Once every line in the data that follows has been checked for the word "neutral", give only the number of lines that hold it.
━━━ DATA SECTION
## Ga2Ni2Ca in Fmmm, orthorhombic
DFT (LDA) results
DOS within ~0.4 eV of EF: 0.595 states/eV per atom

## In4NPAs2 in P-42m, tetragonal
r²SCAN+SOC results
DOS within ~0.4 eV of EF: 0.134 states/eV per atom

## TiCoGe in Pnma
DFT (LDA) results
DOS within ~0.4 eV of EF: 0.767 states/eV per atom

## Sn3Ti2SSe9 in P1, triclinic, phosphorus on the selenium site (PSe) (site 6 of 9), site fraction 1/18
DFT (LDA) results
DOS within ~0.4 eV of EF: 0.468 states/eV per atom

## Ca2Pt3InAl4 in P-4m2, neutral Pt vacancy (5-fold site), 30-atom cell
TASK results
DOS within ~0.4 eV of EF: 0.415 states/eV per atom

## W2Nb3Ta3C4 in P3m1, trigonal, boron on the carbon site (BC) (next to 3 Nb and 3 W), site fraction 1/16
DFT (r2SCAN) results
DOS within ~0.4 eV of EF: 0.357 states/eV per atom

## Al6GaAg2 in C2/m, monoclinic, neutral neon at an interstitial site (Ne_{i}), 27-atom supercell
rMS-RPBEl results
DOS within ~0.4 eV of EF: 0.331 states/eV per atom

## Sn3Pt2 in P6_3/mmc, hexagonal, nickel on the tin site (NiSn) (10-fold site), 5.56% Ni doping
hybrid DFT (HSE06) results
DOS within ~0.4 eV of EF: 0.296 states/eV per atom

## InZnTi4N2 in P-6m2, hexagonal, neutral titanium interstitial (Ti_{i}), 32-atom supercell
hybrid DFT (HSE06) results
DOS within ~0.4 eV of EF: 0.367 states/eV per atom

## Y3AlN in Cmcm
hybrid DFT (HSE06) results
DOS within ~0.4 eV of EF: 0.549 states/eV per atom

## Cu3IrMg4 in P4/mmm, tetragonal, neutral antisite copper on the iridium sublattice (CuIr), 32-atom supercell
DFT (PBEsol) results
DOS within ~0.4 eV of EF: 0.352 states/eV per atom

## Zn2Co2Ir2TiZr in P-4m2, tetragonal, scandium on the titanium site (ScTi), site fraction 1/4
MS1 results
remark: doubtful: the average over energy may be far from the value at the Fermi level itself, and can even change the other way
DOS within ~0.4 eV of EF: 0.243 states/eV per atom

## Ni5Ge3 in P6_3/mcm, hexagonal
AM05 results
DOS within ~0.4 eV of EF: 0.420 states/eV per atom

## Zn5NiPd in P4/mmm, tetragonal
DFT (PBEsol) results
DOS within ~0.4 eV of EF: 0.361 states/eV per atom

## TaY6O12 in R-3, rhombohedral
DFT (LDA) results
DOS within ~0.4 eV of EF: 0.564 states/eV per atom

## Nb2ZrK3O9 in P-3m1, trigonal, tantalum on the niobium site (TaNb), site fraction 1/6
DFT (r2SCAN) results
DOS within ~0.4 eV of EF: 0.390 states/eV per atom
━━━━━━
EXERCISE RESULT → 4